• [INSTRUCTIONS FOR THE TASK] Keep only the lines from the start of the data through the line containing "6. film of Fm-3m", and output them exactly.

• [SUPPLIED DATA]

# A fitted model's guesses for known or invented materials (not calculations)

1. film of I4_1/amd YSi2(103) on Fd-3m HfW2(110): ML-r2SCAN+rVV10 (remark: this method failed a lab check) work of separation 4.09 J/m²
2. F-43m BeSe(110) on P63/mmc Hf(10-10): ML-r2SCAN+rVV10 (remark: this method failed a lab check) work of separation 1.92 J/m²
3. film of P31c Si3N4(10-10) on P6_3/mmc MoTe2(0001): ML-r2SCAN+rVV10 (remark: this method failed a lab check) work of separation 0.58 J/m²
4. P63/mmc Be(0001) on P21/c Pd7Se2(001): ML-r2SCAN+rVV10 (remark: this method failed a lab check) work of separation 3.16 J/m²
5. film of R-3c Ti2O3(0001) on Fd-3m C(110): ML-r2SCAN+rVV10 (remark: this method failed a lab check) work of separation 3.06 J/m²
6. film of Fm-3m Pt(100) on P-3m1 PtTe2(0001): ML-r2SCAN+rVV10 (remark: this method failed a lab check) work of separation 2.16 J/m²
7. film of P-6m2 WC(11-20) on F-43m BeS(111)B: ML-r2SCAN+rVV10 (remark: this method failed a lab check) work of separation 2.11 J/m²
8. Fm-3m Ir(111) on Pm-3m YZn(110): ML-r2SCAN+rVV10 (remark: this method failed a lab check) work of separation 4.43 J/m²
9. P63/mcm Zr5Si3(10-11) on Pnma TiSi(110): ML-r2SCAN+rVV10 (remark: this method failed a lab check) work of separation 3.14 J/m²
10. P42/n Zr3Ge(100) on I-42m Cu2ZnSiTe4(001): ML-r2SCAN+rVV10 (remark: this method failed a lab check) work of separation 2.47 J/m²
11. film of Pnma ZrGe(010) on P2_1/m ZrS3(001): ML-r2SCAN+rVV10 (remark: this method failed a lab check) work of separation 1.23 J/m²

• [OUTPUT BELOW]
# A fitted model's guesses for known or invented materials (not calculations)

1. film of I4_1/amd YSi2(103) on Fd-3m HfW2(110): ML-r2SCAN+rVV10 (remark: this method failed a lab check) work of separation 4.09 J/m²
2. F-43m BeSe(110) on P63/mmc Hf(10-10): ML-r2SCAN+rVV10 (remark: this method failed a lab check) work of separation 1.92 J/m²
3. film of P31c Si3N4(10-10) on P6_3/mmc MoTe2(0001): ML-r2SCAN+rVV10 (remark: this method failed a lab check) work of separation 0.58 J/m²
4. P63/mmc Be(0001) on P21/c Pd7Se2(001): ML-r2SCAN+rVV10 (remark: this method failed a lab check) work of separation 3.16 J/m²
5. film of R-3c Ti2O3(0001) on Fd-3m C(110): ML-r2SCAN+rVV10 (remark: this method failed a lab check) work of separation 3.06 J/m²
6. film of Fm-3m Pt(100) on P-3m1 PtTe2(0001): ML-r2SCAN+rVV10 (remark: this method failed a lab check) work of separation 2.16 J/m²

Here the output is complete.